AIM OF THE EXERCISE -
Look at the entries below and restate word for word the lines from the first through the one that has "O -9.755 3.964 9.765".

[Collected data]
________________________________________

Relaxed structures: R-3m CsICl2(01-12) on Pm-3m SrTiO3(110)

3 cells of CsICl2(01-12) on 5 of SrTiO3(110), with [01-1-1] along [1-10]; the film is strained by +4.3% and +1.4% in the plane and −2.5% along its normal. The learned potential PET-MAD placed the film on the substrate, for up to three pairs of terminations. DFT then relaxed up to 6 Å on each side of the interface, with the rest of the substrate held and the rest of the film rigid, and the same atoms of each slab alone.

The interface (30 Cl, 15 Cs, 15 I, 105 O, 35 Sr and 35 Ti atoms), relaxed in r2SCAN+rVV10:
235
Lattice="0 5.5182 0 -19.5099 0 0 0 0 53.76" pbc="T T F"
O -17.556 4.438 7.186
O -13.654 4.438 7.186
O -9.752 4.438 7.186
O -5.85 4.438 7.186
O -1.948 4.438 7.186
O -19.508 2.602 8.092
O -15.606 2.602 8.092
O -11.704 2.602 8.092
O -7.802 2.602 8.092
O -3.9 2.602 8.092
Ti -17.558 3.034 8.215
Ti -13.656 3.034 8.215
Ti -9.754 3.034 8.215
Ti -5.852 3.034 8.215
Ti -1.95 3.034 8.215
Sr -15.606 0.075 8.268
Sr -11.704 0.075 8.268
Sr -7.802 0.075 8.268
Sr -3.901 0.075 8.268
Sr 0.001 0.075 8.268
O -17.558 1.203 9.505
O -13.656 1.203 9.505
O -9.754 1.203 9.505
O -5.852 1.203 9.505
O -1.95 1.203 9.505
O -17.559 3.964 9.765
O -13.657 3.964 9.765
O -9.755 3.964 9.765
O -5.854 3.964 9.765
O -1.951 3.964 9.765
Ti -17.557 0.065 10.992
Ti -13.655 0.065 10.992
Ti -9.753 0.065 10.992
Ti -5.851 0.065 10.992
Ti -1.949 0.065 10.992
Sr -15.607 2.793 11.038
Sr -11.705 2.793 11.038
Sr -7.803 2.793 11.038
Sr -3.901 2.793 11.038
Sr 0.001 2.793 11.038
O -15.608 5.502 11
O -11.706 5.502 11
O -7.804 5.502 11
O -3.902 5.502 11
O 0 5.502 11
O -17.559 1.38 12.385
O -13.657 1.38 12.385
O -9.755 1.38 12.385
O -5.853 1.38 12.385
O -1.951 1.38 12.385
O -17.559 4.139 12.385
O -13.657 4.139 12.385
O -9.755 4.139 12.385
O -5.853 4.139 12.385
O -1.951 4.139 12.385
Sr -15.608 0 13.764
Sr -11.706 0 13.764
Sr -7.804 0 13.764
Sr -3.902 0 13.764
Sr 0 0 13.764
Ti -17.559 2.759 13.764
O -15.608 2.759 13.764
Ti -13.657 2.759 13.764
O -11.706 2.759 13.764
Ti -9.755 2.759 13.764
O -7.804 2.759 13.764
Ti -5.853 2.759 13.764
O -3.902 2.759 13.764
Ti -1.951 2.759 13.764
O 0 2.759 13.764
O -17.559 1.38 15.144
O -13.657 1.38 15.144
O -9.755 1.38 15.144
O -5.853 1.38 15.144
O -1.951 1.38 15.144
O -17.559 4.139 15.144
O -13.657 4.139 15.144
O -9.755 4.139 15.144
O -5.853 4.139 15.144
O -1.951 4.139 15.144
Ti -17.559 0 16.523
O -15.608 0 16.523
Ti -13.657 0 16.523
O -11.706 0 16.523
Ti -9.755 0 16.523
O -7.804 0 16.523
Ti -5.853 0 16.523
O -3.902 0 16.523
Ti -1.951 0 16.523
O 0 0 16.523
Sr -15.608 2.759 16.523
Sr -11.706 2.759 16.523
Sr -7.804 2.759 16.523
Sr -3.902 2.759 16.523
Sr 0 2.759 16.523
O -17.559 1.38 17.903
O -13.657 1.38 17.903
O -9.755 1.38 17.903
O -5.853 1.38 17.903
O -1.951 1.38 17.903
O -17.559 4.139 17.903
O -13.657 4.139 17.903
O -9.755 4.139 17.903
O -5.853 4.139 17.903
O -1.951 4.139 17.903
Sr -15.608 0 19.282
Sr -11.706 0 19.282
Sr -7.804 0 19.282
Sr -3.902 0 19.282
Sr 0 0 19.282
Ti -17.559 2.759 19.282
O -15.608 2.759 19.282
Ti -13.657 2.759 19.282
O -11.706 2.759 19.282
Ti -9.755 2.759 19.282
O -7.804 2.759 19.282
Ti -5.853 2.759 19.282
O -3.902 2.759 19.282
Ti -1.951 2.759 19.282
O 0 2.759 19.282
O -17.565 4.158 20.602
O -13.65 4.154 20.609
O -9.755 4.155 20.602
O -5.859 4.153 20.61
O -1.944 4.157 20.603
O -17.546 1.399 20.726
O -13.663 1.402 20.72
O -9.754 1.4 20.712
O -5.847 1.402 20.72
O -1.963 1.398 20.726
Ti -13.665 0.05 22.048
Ti -9.758 0.023 22.038
Ti -5.852 0.049 22.048
Sr -15.609 2.765 22.03
Sr -11.697 2.759 22.001
Sr -7.815 2.76 22.002
Sr -3.902 2.764 22.031
Sr -0.001 2.756 22.009
O -15.599 5.442 22.049
O -3.909 5.443 22.049
O -11.7 5.486 22.03
O -7.808 5.483 22.031
Ti -17.557 0.024 22.056
Ti -1.96 0.023 22.056
O 0.001 5.491 22.055
O -17.576 3.911 23.254
O -9.756 3.908 23.256
O -1.935 3.91 23.254
O -13.598 3.96 23.266
O -5.908 3.96 23.266
O -9.754 1.149 23.546
O -17.522 1.138 23.569
O -1.988 1.137 23.568
O -13.665 1.167 23.561
O -5.846 1.167 23.561
Sr -11.679 0.016 24.719
Sr -7.831 0.017 24.72
Sr 0 0.018 24.731
Sr -15.617 0.016 24.8
Sr -3.894 0.016 24.799
O 0 2.545 24.831
O -15.557 2.666 24.812
O -3.953 2.664 24.814
Ti -17.569 2.938 24.811
Ti -9.755 2.918 24.814
Ti -1.941 2.937 24.812
Ti -13.641 3 24.785
Ti -5.868 3 24.785
O -11.725 2.558 24.877
O -7.785 2.56 24.875
O -9.755 4.319 25.834
O -17.623 4.328 25.857
O -1.888 4.328 25.857
O -13.609 4.382 25.919
O -5.901 4.381 25.92
Cl -17.116 1.345 27.146
Cl -2.391 1.345 27.146
Cl -9.754 1.24 27.188
I -16.459 3.171 28.814
I -3.047 3.17 28.815
Cs -12.964 5.436 28.823
Cs -6.548 5.43 28.82
I -9.755 3.112 28.913
Cs 0 5.462 29.083
Cl -16.062 4.985 30.572
Cl -3.446 4.985 30.571
Cl -9.755 4.978 30.668
Cl -13.017 2.866 31.23
Cl -6.482 2.866 31.23
Cl -19.504 2.82 31.301
Cs -16.26 2.068 32.889
Cs -9.757 2.068 32.889
Cs -3.254 2.068 32.889
I -13.008 4.83 32.891
I -6.505 4.83 32.891
I -0.001 4.83 32.891
Cl -13.024 1.254 34.544
Cl -6.521 1.254 34.544
Cl -0.017 1.254 34.544
Cl -16.247 4.779 35.181
Cl -9.743 4.779 35.181
Cl -3.24 4.779 35.181
I -16.259 1.209 36.842
I -9.756 1.209 36.842
I -3.253 1.209 36.842
Cs -13.008 3.966 36.84
Cs -6.505 3.966 36.84
Cs -0.002 3.966 36.84
Cl -16.276 3.151 38.495
Cl -9.772 3.151 38.495
Cl -3.269 3.151 38.495
Cl -19.498 1.158 39.133
Cl -12.995 1.158 39.133
Cl -6.492 1.158 39.133
Cs -16.26 0.344 40.792
Cs -9.757 0.344 40.792
Cs -3.254 0.344 40.792
I -13.008 3.106 40.794
I -6.505 3.106 40.794
I -0.001 3.106 40.794
Cl -13.014 5.042 42.465
Cl -6.511 5.042 42.465
Cl -0.008 5.042 42.465
Cl -16.264 3.084 43.124
Cl -9.761 3.084 43.124
Cl -3.258 3.084 43.124
Cs -13.01 2.26 44.693
Cs -6.507 2.26 44.693
Cs -0.003 2.26 44.693
I -16.262 5.03 44.855
I -9.758 5.03 44.855
I -3.255 5.03 44.855
Cl -16.263 1.436 46.484
Cl -9.759 1.436 46.484
Cl -3.256 1.436 46.484

The strained slab of R-3m CsICl2(01-12) alone (30 Cl, 15 Cs and 15 I atoms), relaxed in r2SCAN+rVV10:
60
Lattice="0 5.5182 0 -19.5099 0 0 0 0 33.6" pbc="T T F"
Cl -16.247 0.977 7.211
Cl -9.751 0.976 7.21
Cl -3.248 0.98 7.21
I -16.252 2.904 8.814
I -9.751 2.903 8.813
I -3.247 2.907 8.813
Cs -13.005 0.147 8.964
Cs -6.501 0.146 8.964
Cs 0.001 0.146 8.966
Cl -16.256 4.868 10.549
Cl -9.751 4.867 10.548
Cl -3.247 4.871 10.548
Cl -19.502 2.89 11.182
Cl -12.998 2.89 11.182
Cl -6.494 2.89 11.182
Cs -16.256 2.076 12.849
Cs -9.753 2.076 12.849
Cs -3.25 2.076 12.849
I -19.507 4.837 12.851
I -13.004 4.837 12.851
I -6.501 4.837 12.851
Cl -13.02 1.261 14.504
Cl -6.517 1.261 14.504
Cl -0.013 1.261 14.504
Cl -16.243 4.787 15.141
Cl -9.74 4.787 15.141
Cl -3.236 4.787 15.141
I -16.256 1.216 16.802
I -9.752 1.216 16.802
I -3.249 1.216 16.802
Cs -13.005 3.973 16.8
Cs -6.501 3.973 16.8
Cs 0.002 3.973 16.8
Cl -16.272 3.158 18.455
Cl -9.768 3.158 18.455
Cl -3.265 3.158 18.455
Cl -19.494 1.166 19.092
Cl -12.991 1.166 19.092
Cl -6.488 1.166 19.092
Cs -16.256 0.352 20.751
Cs -9.753 0.352 20.751
Cs -3.25 0.352 20.751
I -19.507 3.113 20.753
I -13.004 3.113 20.753
I -6.501 3.113 20.753
Cl -13.011 5.05 22.425
Cl -6.507 5.05 22.425
Cl -0.004 5.05 22.425
Cl -16.261 3.091 23.084
Cl -9.757 3.091 23.084
Cl -3.254 3.091 23.084
Cs -13.006 2.268 24.653
Cs -6.503 2.268 24.653
Cs 0 2.268 24.653
I -16.258 5.037 24.815
I -9.754 5.037 24.815
I -3.251 5.037 24.815
Cl -16.259 1.444 26.444
Cl -9.756 1.444 26.444
Cl -3.252 1.444 26.444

________________________________________

SOLUTION FOR THIS PROBLEM -
Relaxed structures: R-3m CsICl2(01-12) on Pm-3m SrTiO3(110)

3 cells of CsICl2(01-12) on 5 of SrTiO3(110), with [01-1-1] along [1-10]; the film is strained by +4.3% and +1.4% in the plane and −2.5% along its normal. The learned potential PET-MAD placed the film on the substrate, for up to three pairs of terminations. DFT then relaxed up to 6 Å on each side of the interface, with the rest of the substrate held and the rest of the film rigid, and the same atoms of each slab alone.

The interface (30 Cl, 15 Cs, 15 I, 105 O, 35 Sr and 35 Ti atoms), relaxed in r2SCAN+rVV10:
235
Lattice="0 5.5182 0 -19.5099 0 0 0 0 53.76" pbc="T T F"
O -17.556 4.438 7.186
O -13.654 4.438 7.186
O -9.752 4.438 7.186
O -5.85 4.438 7.186
O -1.948 4.438 7.186
O -19.508 2.602 8.092
O -15.606 2.602 8.092
O -11.704 2.602 8.092
O -7.802 2.602 8.092
O -3.9 2.602 8.092
Ti -17.558 3.034 8.215
Ti -13.656 3.034 8.215
Ti -9.754 3.034 8.215
Ti -5.852 3.034 8.215
Ti -1.95 3.034 8.215
Sr -15.606 0.075 8.268
Sr -11.704 0.075 8.268
Sr -7.802 0.075 8.268
Sr -3.901 0.075 8.268
Sr 0.001 0.075 8.268
O -17.558 1.203 9.505
O -13.656 1.203 9.505
O -9.754 1.203 9.505
O -5.852 1.203 9.505
O -1.95 1.203 9.505
O -17.559 3.964 9.765
O -13.657 3.964 9.765
O -9.755 3.964 9.765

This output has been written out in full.